In the entries below, identify every line with the string "tetragonal" and copy it.

● DATA TO USE
↓

| Crystal | Symmetry | Case | Method | Remark | Result |
|---|---|---|---|---|---|
| In0.3125Ga0.6875As0.3125Sb0.6875/AlAs0.1875P0.8125 heterojunction, pseudomorphic on InP(001) | - | - | ML-HSE06+SOC | this method failed a lab check | E_v(In0.3125Ga0.6875As0.3125Sb0.6875) - E_v(AlAs0.1875P0.8125) 1.29 eV |
| ordered Rb0.5K0.5GaO2 | Pbca, orthorhombic | - | ML-HSE | - | predicted bandgap energy 4.79 eV |
| Ca2LaIr | Pnma, orthorhombic | - | ML-vdW-DF-cx | - | E_form -0.35 eV/atom |
| amorphous Fe61Al24Co15 | - | - | ML-r²SCAN | a learned potential made the glass; the modulus is about 15% above a fully relaxed glass's | Young's modulus of elasticity 146 GPa |
| LiH4IO6·H2O | P-1, triclinic | - | ML-r²SCAN | - | electronic contribution to the dielectric constant from r2SCAN 2.70 |
| palladium (Pd) | - | dilute Mn dopant | ML-r²SCAN | - | solution energy referenced to the solute's elemental chemical potential -1.64 eV |
| CaAu6Mg5 | Cmmm, orthorhombic | - | ML-r²SCAN | - | bulk modulus 82 GPa |
| Ti2Ni9Al | P4/mmm, tetragonal | - | ML-r²SCAN | - | Drude plasma frequency 2.42 eV |
| Cs2IClF8 | Immm, orthorhombic | - | ML-r²SCAN | - | m_h 13.4 m₀ |
| amorphous Ge0.31As0.33Te0.36 | - | - | ML-r²SCAN+rVV10 | a learned potential made the glass | volumetric mass density 5.24 g/cc |
| CaLaO2Br | P2_1/c, monoclinic | - | ML-r²SCAN | - | electron band mass 1.04 m₀ |
| NaUO2(BO3) | Pbcm | - | ML-HSE | - | predicted bandgap energy 4.16 eV |
| ordered AgSe0.5S1.5 | Cc, monoclinic | lanthanum substituting for selenium, in the growth that favours it most | ML-r²SCAN with HSE06 band edges | further charges may be stable | defect formation energy at mid-gap 2.00 eV |
| Si0.8125Ge0.1875/Si0.75Ge0.25 heterojunction, pseudomorphic on Si(110) | - | - | ML-HSE06+SOC | this method failed a lab check | E_v(Si0.8125Ge0.1875) - E_v(Si0.75Ge0.25) -0.07 eV |
| Pt3Si4 | R-3m, rhombohedral | - | ML-r²SCAN | - | predicted bandgap energy 0.00 eV |
| amorphous Si73B22Al5 oxide | - | - | ML-r²SCAN+rVV10 | a learned potential made the glass | volumetric mass density 2.14 g/cc |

amorphous Ga32Hf29Zr20Te19 oxide | ML-r2SCAN+rVV10 (remark: a learned potential made the glass) | formation energy -2.72 eV/atom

amorphous SiO2–HfO2–Bi2O3 (74.5 mol% SiO2, 19.1 mol% HfO2, 6.4 mol% Bi2O3) | ML-r2SCAN+rVV10 (remark: a learned potential made the glass) | elastic modulus 65 GPa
Rb3NbSe4 (I-43m, cubic) by ML-DD-r2SCANH with spin-orbit coupling → predicted band gap 3.4 eV
Ba4Pd2HfSe8 (I-4m2) by ML-DFT-HSE06 → predicted band gap 1.2 eV
La4Ge3Sb (Cmmm, orthorhombic) by ML-DFT-HSE06 → predicted band gap 0.0 eV
Si24H20I2O10Pb2 (P-1) by ML-DFT-HSE06 → predicted band gap 2.6 eV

Values estimated by a neural network for real and hypothetical materials (not calculations).

[ML-r²SCAN with HSE06 band edges] GaN (0001)/Mg interface (remark: this method failed a lab check): barrier height ΦBn = 0.8 eV
[ML-r²SCAN with HSE06 band edges] O-terminated diamond (001)/LaSn3 interface (remark: this method failed a lab check): barrier height ΦBn = 4.0 eV
[ML-r²SCAN with HSE06 band edges] Si (110)/ScZn interface, with interfacial Te (remark: this method failed a lab check): barrier height ΦBn = 0.2 eV
[ML-r²SCAN with HSE06 band edges] GaN (000-1)/RhGe interface (remark: this method failed a lab check): barrier height ΦBn = 1.1 eV
[ML-r²SCAN with HSE06 band edges] β-Ga2O3 (001)/MoNi3 interface (remark: this method failed a lab check): barrier height ΦBn = 0.7 eV
[ML-r²SCAN with HSE06 band edges] GaN (000-1)/ZrRuSi interface (remark: this method failed a lab check): barrier height ΦBn = 1.1 eV
[ML-r²SCAN with HSE06 band edges] AlP (001)/ScPt interface (remark: this method failed a lab check): barrier height ΦBn = 0.4 eV
[ML-r²SCAN with HSE06 band edges] diamond (110)/Pt3Si interface (remark: this method failed a lab check): barrier height ΦBn = 4.3 eV
[ML-r²SCAN with HSE06 band edges] In on SiGe(001) (remark: this method failed a lab check): barrier height ΦBn = 0.8 eV
[ML-r²SCAN with HSE06 band edges] InP (001)/MoNi3 interface (remark: this method failed a lab check): barrier height ΦBn = 0.4 eV
[ML-r²SCAN with HSE06 band edges] β-Ga2O3 (-201)/HfGe interface (remark: this method failed a lab check): barrier height ΦBn = -0.2 eV
[ML-r²SCAN with HSE06 band edges] H-terminated diamond (111)/PtSi interface (remark: this method failed a lab check): barrier height ΦBn = 4.8 eV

Estimates, from a fitted model

# ML-estimated band gap [electron volts]
Ca₂Nd₂Ge₄O₁₃ 4.91
Cu₀.₉₄SiH₂Pb₀.₀₆O₄ 3.68
Gd(AlO₂)₃ 6.83
Gd₂ZnS₄ 2.88
SiSnTe₃ 0.73
KS₂ 2.37
SiC0.94N0.06 2.69
Cd₀.₉₁Cu₀.₀₉O 2.25
Rb₂La₂Sb₂S₉ 2.30
Mg0.2LaSc0.8AuP2 0.46
Cu₀.₄₈Tl₁.₅₂MnGeS₄ 1.90
AsCuIrS₄ 1.03
CaSiAg6S6 1.96
Rb7Mn2F15 3.10
La₂FeMo₄Pb₃O₁₅ 1.09
Cs₀.₉K₂.₁Cl₈ 3.27
NiScO(PO₄) 4.56
Zn₀.₉₇Ba₀.₀₃Se 2.67
Ga₀.₇Mn₀.₃N 2.25
LaN₀.₂O₁.₈ 3.28
Bi₁.₉₆As₀.₀₄O₃ 2.97
Pbca RbPSe2 2.02
GdH₀.₈₄F₂.₁₆ 5.83
tetragonal Rb₂AlH₄Br₀.₈Cl₀.₂O₄ (P4/nmm) 5.85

Estimates, from a fitted model

For each compound: ML-estimated band gap [eV]; ML-estimated temperature of fusion [kelvins]; ML-estimated room-temperature thermal conductivity [W/mK]
K₃Tb(OS₄)₂ 2.58 728 1.0
AgBi0.9Gd0.1SeO 1.06 1195 0.55
Cd₂GeSe₄ 1.83 1126 1.3
Ag₀.₉₇Cu₀.₀₃AuSe₄ 0.66 821 1.0
KSr0.99Ba0.01PS4 3.88 1145 1.2
Sn₀.₉Bi₀.₁S 0.92 954 0.70
Hg0.91Cd0.09Te (F-43m) 0.16 907 1.0
Cs₆ScAg₃Br₁₂ 3.53 767 0.27
ZrTe2Ni2Se2 0.21 1283 2.4
In₃CsTe₅ 1.55 981 0.55
Na0.25K2.75Al2As3 1.59 1182 1.6
Na₇Au₅Se₆ 1.84 929 1.1
Lu₂SeO₄ 3.99 1800 2.3
Rb₅Be₄F₁₃ 10.06 831 1.6
In₃.₉Sn₀.₁Cu₂Te₇ 0.97 1004 2.0
RuWO₄ 0.85 1692 7.3
Tl₆SeBr₄ 1.94 687 0.32
GaAs₀.₉₈N₀.₀₂ 1.27 1412 19
Tl₀.₀₀₂Cu₀.₀₀₈Sb₂Te₃ 0.29 858 1.3
RbLa₃GeSe₇ 2.18 1454 0.63
Ga0.26In0.74As0.3N0.7 0.66 1374 10
GdMg₀.₉₈Sr₀.₀₂PO 2.25 2101 3.5
Sb₂Se₁.₁S₁.₉ 1.35 833 1.1
BaSrSeF 2.62 1576 9
GaAgSO 2.51 1247 1.2
La₂MnSn₂WO₁₀ 2.30 1629 1.8
Te₀.₁₃PbSe₀.₈₇ 0.19 1277 1.2
SrSb₄Se₇ 0.92 988 0.73
La₂MnNi₀.₄Co₀.₆O₆ 1.23 1858 2.5
orthorhombic Rb₀.₂₇Cs₀.₇₃PbI₃ (Pnma, No. 62) 1.91 715 0.23
Sn₂GeSe₄ 1.16 835 0.75
Cd(Ga15Se23)2 2.26 1277 1.9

↑

● TASK RESULT
| Ti2Ni9Al | P4/mmm, tetragonal | - | ML-r²SCAN | - | Drude plasma frequency 2.42 eV |
tetragonal Rb₂AlH₄Br₀.₈Cl₀.₂O₄ (P4/nmm) 5.85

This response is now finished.